THE PROBLEM = Your task is to repeat the data exactly, every line of it.

DATA =
>>>>
First-principles data

crystal	case	theory	remark	result
pristine RuAl (110) facet	Si atom (in ISi; bonded to I, and to 2 Ru of the surface) of reacted SiI4 (split into ISi (on Ru) and 3 × I (on Ru)), 1.00 nm⁻² coverage	RPBE ΔSCF on r2SCAN+rVV10 geometries	its lab check passed, but had no case like this; other products may be lower	Si 2p3/2 core-level binding energy relative to E_F (calibrated against one experimental peak) 99.61 eV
<<<<
ANSWER SPACE =
First-principles data

crystal	case	theory	remark	result
pristine RuAl (110) facet	Si atom (in ISi; bonded to I, and to 2 Ru of the surface) of reacted SiI4 (split into ISi (on Ru) and 3 × I (on Ru)), 1.00 nm⁻² coverage	RPBE ΔSCF on r2SCAN+rVV10 geometries	its lab check passed, but had no case like this; other products may be lower	Si 2p3/2 core-level binding energy relative to E_F (calibrated against one experimental peak) 99.61 eV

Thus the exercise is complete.